Give as output the line that contains "## Ba₂Cu₂STeSe (Cm, No. 8)", followed by every remaining line of the entries, unchanged and with nothing added.
---------- MATERIAL TO PROCESS
First-principles data

## La₂Al₂SeS₃ (Cm, No. 8)
DFT-PBEsol results
polycrystalline shear wave velocity: 2.983 km s⁻¹
Debye temperature (elastic): 351.1 K

## Na₂AcYTeS₃ (Pm, No. 6)
PET-OMat-S (machine-learned potential) results
polycrystalline shear wave velocity: 2.128 km s⁻¹
Debye temperature (elastic): 233.4 K

## Ra2SO (Imm2)
DFT-PBEsol results
polycrystalline shear wave velocity: 1.357 km s⁻¹
Debye temperature (elastic): 148.3 K
hole conductivity effective mass (directional harmonic mean): 0.953 m₀

## Cs₂RbAuC₄N₄ (Cc, No. 9)
DFT-PBEsol results
polycrystalline shear wave velocity: 1.090 km s⁻¹
Debye temperature (elastic): 126.8 K

## ZnCdAs₂O₇ (Cc, No. 9)
DFT-PBEsol results
polycrystalline shear wave velocity: 2.378 km s⁻¹
Debye temperature (elastic): 340.8 K

## ScYPtGa (Amm2)
DFT-HSE06 results
polycrystalline shear wave velocity: 2.091 km s⁻¹
Debye temperature (elastic): 252.4 K

## CsCl-type ScPt
DFT-PBEsol results
polycrystalline shear wave velocity: 1.970 km s⁻¹
Debye temperature (elastic): 255.3 K
observed: Debye temperature = 227 K (CsCl type, calorimetric, extrapolated to 0 K)

## Sc4IrAu (P4/mmm)
DFT-HSE06 results
polycrystalline shear wave velocity: 2.271 km s⁻¹
Debye temperature (elastic): 275.4 K

## Cs₂Rb₆TeSe₃ (Fmm2, No. 42)
SevenNet-0 (machine-learned potential) results
polycrystalline shear wave velocity: 1.230 km s⁻¹
Debye temperature (elastic): 112.4 K

## Na₂AcYTe₄ (P2/m, No. 10)
DFT-PBEsol results
polycrystalline shear wave velocity: 1.761 km s⁻¹
Debye temperature (elastic): 181.2 K

## Sn₃As₂Se₅S (P1, No. 1)
DFT-r2SCAN results
polycrystalline shear wave velocity: 1.476 km s⁻¹
Debye temperature (elastic): 161.9 K

## GaAl₂B₂N₅ (Imm2, No. 44)
DFT-PBEsol results
polycrystalline shear wave velocity: 6.241 km s⁻¹
Debye temperature (elastic): 1004 K

## Sr3CaRh6Zn2 (R3m)
PET-OMat-S (machine-learned potential) results
polycrystalline shear wave velocity: 2.153 km s⁻¹
Debye temperature (elastic): 267.7 K

## Al₄NPAs₂ (P4̄m2, No. 115)
DFT-PBEsol results
polycrystalline shear wave velocity: 3.711 km s⁻¹
Debye temperature (elastic): 467.2 K

## InGaSb₂ (Cm, No. 8)
PET-OMat-S+D3(BJ) (machine-learned potential) results
polycrystalline shear wave velocity: 1.985 km s⁻¹
Debye temperature (elastic): 207.9 K

## Rb3NaLiI5 (Imm2)
DFT-PBEsol results
polycrystalline shear wave velocity: 1.300 km s⁻¹
Debye temperature (elastic): 127.8 K

## SrMgO4 (C2)
DFT-PBEsol results
polycrystalline shear wave velocity: 3.095 km s⁻¹
Debye temperature (elastic): 450.1 K

## Zn₃STeSe (Cc, No. 9)
PET-OMAD-S (machine-learned potential) results
polycrystalline shear wave velocity: 2.310 km s⁻¹
Debye temperature (elastic): 270.3 K

## AgZnVS₃O (P1, No. 1)
DFT-PBEsol results
polycrystalline shear wave velocity: 1.728 km s⁻¹
Debye temperature (elastic): 208.0 K

## Be₂Zn₃CdTe₆ (P1, No. 1)
SevenNet-0 (machine-learned potential) results
polycrystalline shear wave velocity: 1.663 km s⁻¹
Debye temperature (elastic): 183.3 K

## MgAlGaSnAs₄ (I4̄, No. 82)
PBE0 results
polycrystalline shear wave velocity: 2.753 km s⁻¹
Debye temperature (elastic): 311.6 K

## Nb₂CSi (Pmm2, No. 25)
DFT-HSE06 results
polycrystalline shear wave velocity: 3.379 km s⁻¹
Debye temperature (elastic): 465.3 K

## AuAlSeS (P2, No. 3)
SevenNet-0 (machine-learned potential) results
polycrystalline shear wave velocity: 1.923 km s⁻¹
Debye temperature (elastic): 232.6 K

## Cu₂PdSn (P4/mmm, No. 123)
PET-OMAD-S (machine-learned potential) results
polycrystalline shear wave velocity: 1.844 km s⁻¹
Debye temperature (elastic): 254.5 K

## Ba₂Cu₂STeSe (Cm, No. 8)
PET-OMAD-S (machine-learned potential) results
polycrystalline shear wave velocity: 1.829 km s⁻¹
Debye temperature (elastic): 207.8 K

## La₄Se₃S₃ (Pmc2₁, No. 26)
MACE-MPA-0+D3(BJ) (machine-learned potential) results
polycrystalline shear wave velocity: 2.351 km s⁻¹
Debye temperature (elastic): 264.4 K

## SrGa₄Se₇ (C2/c, No. 15)
DFT-PBEsol results
polycrystalline shear wave velocity: 1.761 km s⁻¹
Debye temperature (elastic): 193.7 K

## FeAuNi (I4mm, No. 107)
DFT-HSE06 results
polycrystalline shear wave velocity: 2.022 km s⁻¹
Debye temperature (elastic): 278.8 K

## BeAl₂Te₃Se (P1, No. 1)
DFT-PBEsol results
polycrystalline shear wave velocity: 2.315 km s⁻¹
Debye temperature (elastic): 256.2 K

## Mg2SiGeAs4 (I-4)
PET-OMAD-S (machine-learned potential) results
polycrystalline shear wave velocity: 2.533 km s⁻¹
Debye temperature (elastic): 292.4 K

## InB₂AlP₄ (Pm, No. 6)
PET-OMat-S (machine-learned potential) results
polycrystalline shear wave velocity: 3.998 km s⁻¹
Debye temperature (elastic): 511.9 K

## Na₂GeBr₂Cl₂ (Cmmm, No. 65)
DFT (LDA) results
polycrystalline shear wave velocity: 1.841 km s⁻¹
Debye temperature (elastic): 210.4 K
--------------------
**TASK ANSWER**
## Ba₂Cu₂STeSe (Cm, No. 8)
PET-OMAD-S (machine-learned potential) results
polycrystalline shear wave velocity: 1.829 km s⁻¹
Debye temperature (elastic): 207.8 K

## La₄Se₃S₃ (Pmc2₁, No. 26)
MACE-MPA-0+D3(BJ) (machine-learned potential) results
polycrystalline shear wave velocity: 2.351 km s⁻¹
Debye temperature (elastic): 264.4 K

## SrGa₄Se₇ (C2/c, No. 15)
DFT-PBEsol results
polycrystalline shear wave velocity: 1.761 km s⁻¹
Debye temperature (elastic): 193.7 K

## FeAuNi (I4mm, No. 107)
DFT-HSE06 results
polycrystalline shear wave velocity: 2.022 km s⁻¹
Debye temperature (elastic): 278.8 K

## BeAl₂Te₃Se (P1, No. 1)
DFT-PBEsol results
polycrystalline shear wave velocity: 2.315 km s⁻¹
Debye temperature (elastic): 256.2 K

## Mg2SiGeAs4 (I-4)
PET-OMAD-S (machine-learned potential) results
polycrystalline shear wave velocity: 2.533 km s⁻¹
Debye temperature (elastic): 292.4 K

## InB₂AlP₄ (Pm, No. 6)
PET-OMat-S (machine-learned potential) results
polycrystalline shear wave velocity: 3.998 km s⁻¹
Debye temperature (elastic): 511.9 K

## Na₂GeBr₂Cl₂ (Cmmm, No. 65)
DFT (LDA) results
polycrystalline shear wave velocity: 1.841 km s⁻¹
Debye temperature (elastic): 210.4 K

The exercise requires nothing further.